→ Problem to work on: Search the data for "machine" and copy every matching line.

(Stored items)
| Formula | Case | Method | Remark | Result |
|---|---|---|---|---|
| Sn at the Cu(111)/Ta-terminated rock-salt TaN(111) coincidence interface | solute replacing the most compressed Cu atom, one per 0.72 nm², 13:9 surface-cell coincidence, 13.9° rotation, strain on TaN -2.3% and -2.3% | r²SCAN | not checked against measurements; an idealized interface, with no sites tried inside the TaN; the partner has distorted | segregation energy from a substitutional site in bulk Cu (negative if bound) 0.62 eV |
| In solute at the Σ5(310)[001] STGB in fcc Cu | solute replacing Cu at 2.1 Å from the GB plane, coverage of 1 atom per 0.81 nm² | r²SCAN | this method missed its lab check | segregation energy from a substitutional site in bulk Cu (negative if bound) -0.29 eV |
| Mg at the coincidence boundary between Cu (111) and Ti (0001) | Γ = 1/0.66 atoms/nm², 4:3 interface supercell, twisted by 30°, Ti lattice strained -0.6% and -0.6% | RPBE | not checked against measurements; an idealized interface, with no sites tried inside the Ti | segregation energy from a substitutional site in bulk Cu (negative if bound) (most stable site) -0.05 eV |
| Co at the coincidence interface of Cu(001) with TiN(001) | one solute atom per 0.83 nm², matched at 13:9 surface cells, rotated by 33.7°, TiN strained by 1.5% and 1.5% | r²SCAN | not checked against measurements; an idealized interface, with no sites tried inside the TiN | segregation energy from a substitutional site in bulk Cu (negative if bound) (most stable site) -0.39 eV |
| Sn-doped Cu(111)/bcc Ta(110) coincidence interface | Γ = 1/0.78 atoms/nm², 14:10 interface supercell, twisted by 10.2°, Ta lattice strained 3.1% and -2.7% | r²SCAN | not checked against measurements; an idealized interface, with no sites tried inside the Ta | segregation energy from a substitutional site in bulk Cu (negative if bound) (most stable site) -0.49 eV |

Simulation summary

We ran DFT (PBEsol) on the NaCdSb (010) surface (No. 62) (9.4 Å thick) and found that its surface energy per unit area is 0.42 J/m².
When the FeNiB2 (110) surface (No. 38) (4.1 Å thick) is calculated with DFT (PBEsol), the surface energy per unit area is 2.29 J/m².
We ran RPBE on the TiNbGe2 (010) surface (No. 65) (7.0 Å thick) (remark: doubtful: it includes the strain energy of another functional's geometry) and found that its surface energy per unit area is 0.96 J/m².
We ran DFT (PBEsol) on the Zr2NC (11-20) surface (No. 166) (9.8 Å thick) and found that its surface energy per unit area is 3.25 J/m².
We ran DFT-LDA on the hexagonal WN (11-20) surface (No. 187) (5.7 Å thick) (remark: doubtful: it includes the strain energy of another functional's geometry) and found that its surface energy per unit area is 2.39 J/m².
When the Co2B (101) surface (No. 140) (8.0 Å thick) is calculated with MACE-MPA-0 (machine-learned potential), the surface energy per unit area is 2.72 J/m².
When the CoAgAl4 (11-20) surface (No. 166) (6.2 Å thick) is calculated with DFT (PBE), the surface energy per unit area is 1.23 J/m².
When the PtAu5 (100) surface (No. 12) (14.2 Å thick) is calculated with PET-OMat-S (machine-learned potential), the surface energy per unit area is 0.76 J/m².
{"compound": "hydroxylated m-ZrO₂(1̄11) (per nm²: 2.3 terminal OH, 2.3 μ-OH, 2.3 H₂O)", "system": "band of the O-H stretch of hydrogen-bonded OH2 bonded to Zr (3 modes per cell), 1.3 nm² cell", "method": "DFT (PBEsol)", "remark": "not checked against measurements; rough, from few k-points", "I_IR per cell (in-plane, x + y) [km/mol]": 7000}
{"compound": "otherwise hydrogen-covered silicon (110) face", "system": "band of the symmetric Si-H stretch of SiH2 bonded to Cl and Ge (one mode per cell) at the reacting site after the step SiH2Cl2(g) → SiH2Cl* + Cl* (at two bonded surface atoms (bare Ge and bare Ge)), 1.3 nm² cell", "method": "DFT (PBEsol)", "remark": "not checked against measurements; the product may have lower forms", "IR intensity per cell from the dynamic dipole normal to the surface [km/mol]": 2.4}
{"compound": "amorphous SiO₂ with a surface OH density of 4.1 nm⁻²", "system": "band of the O-H stretch of hydrogen-bonded OH bonded to Si (the higher in wavenumber of 2 such; one mode per cell) at the reacting site after the step O-H* + SiH3(NiPr2) → O-SiH3* + HNiPr2, 1.5 nm² cell", "method": "rev-vdW-DF2", "remark": "not checked against measurements; one small patch, and a learned potential made the glass; the product may have lower forms", "IR intensity per cell from the dynamic dipole normal to the surface [km/mol]": 13}
{"compound": "β-Si₃N₄(0001) with 6.0 NH₂/nm² and 6.0 NH/nm²", "system": "band of the antisymmetric C-H stretch of CH2 bonded to two C (mixed with the antisymmetric C-H stretch of CH2 bonded to C and Si; antisymmetric C-H stretch of CH3 bonded to C; one mode per cell) at the reacting site after the step N-H* + Si(nPr)Cl3 → N-Si(nPr)Cl2* + HCl, 1.5 nm² cell", "method": "DFT (PBEsol)", "remark": "not checked against measurements; the product may have lower forms", "IR intensity per cell from the dynamic dipole normal to the surface [km/mol]": 1.0}
{"compound": "hydroxylated monoclinic HfO2(-111), with 2.3 terminal OH and 2.3 bridging OH per nm²", "system": "band of the symmetric C-H stretch of CH3 bonded to Si (3 modes per cell) at the reacting site after the step O-H* + SiMe3Cl → O-SiMe3* + HCl, 1.3 nm² cell", "method": "r2SCAN+rVV10", "remark": "not checked against measurements; the product may have lower forms", "IR intensity per cell from the dynamic dipole normal to the surface [km/mol]": 1.9}
{"compound": "otherwise hydrogen-covered germanium (110) face", "system": "band of the bend of GeH bonded to three Ge (4 modes per cell) at the reacting site after the step PH3(g) → PH2* + H* (at two bonded surface atoms (bare Ge and bare Ge)), 1.4 nm² cell", "method": "DFT (PBEsol)", "remark": "not checked against measurements; the product may have lower forms", "IR intensity per cell from the dynamic dipole normal to the surface [km/mol]": 1.5}
{"compound": "hydroxylated α-Al₂O₃(0001) surface with 15.3 bridging OH groups per nm²", "system": "band of the O-H stretch of OH bonded to two Al (the higher in wavenumber of 2 such; 3 modes per cell) at the reacting site before the step O-H* + SiCl4 → O-SiCl3* + HCl, 1.4 nm² cell", "method": "rev-vdW-DF2", "remark": "not checked against measurements", "IR intensity per cell from the dynamic dipole normal to the surface [km/mol]": 30}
Simulation summary

Au3InSn2 in I4/mmm was studied in r2SCAN, where its unscreened plasma frequency equals 8.97 eV, its vF,rms equals 12.9 ×10⁵ m/s, its ρλ equals 8.25 ×10⁻¹⁶ Ω m², its lowest plasma frequency ωp equals 8.91 eV, its largest principal value of ωp equals 9.10 eV and its ρ0λ along the best axis equals 8.22 ×10⁻¹⁶ Ω m². Within r2SCAN+U, monoclinic MnLiNa2F6 in P21/c is found to have an energy above the ground-state hull of 12 meV/atom and a density of 3.31 g/cc. Within r2SCAN+U, rhombohedral KNiC2O6 in R-3 is found to have an atomic volume of 12.2 A^3/atom. Within r2SCAN, cubic MgBa4Sb3O12 in Im-3m is found to have a η of the EFG at Sb of 0.00, a magnitude of CQ(Sb) of 250 MHz and a highest-frequency Sb NQR line of 74.9 MHz.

[r2SCAN+rVV10] SiF2 on α-cristobalite SiO2(101) with 4.9 single silanols per nm², coverage 0.61 per nm², reacted: SiOHF2 (with OH from the surface, on Si) (remark: this method missed its lab check; other products may be lower): reactive adsorption energy from the gas (negative if exothermic) = -1.88 eV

At the BEEF-vdW level, La4SnPb3O4 [I4mm] shows an energy of mixing from LaSnO and LaPbO in the P4/nmm structure of 1.768 meV/atom.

DFT results

Task: estimate the SevenNet-0 (machine-learned potential) result for Ru2BiSb (Pmc2_1, no. 26) (1/1 superlattice).
Answer: bulk modulus 120 GPa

→ Result of the task:
When the Co2B (101) surface (No. 140) (8.0 Å thick) is calculated with MACE-MPA-0 (machine-learned potential), the surface energy per unit area is 2.72 J/m².
When the PtAu5 (100) surface (No. 12) (14.2 Å thick) is calculated with PET-OMat-S (machine-learned potential), the surface energy per unit area is 0.76 J/m².
Task: estimate the SevenNet-0 (machine-learned potential) result for Ru2BiSb (Pmc2_1, no. 26) (1/1 superlattice).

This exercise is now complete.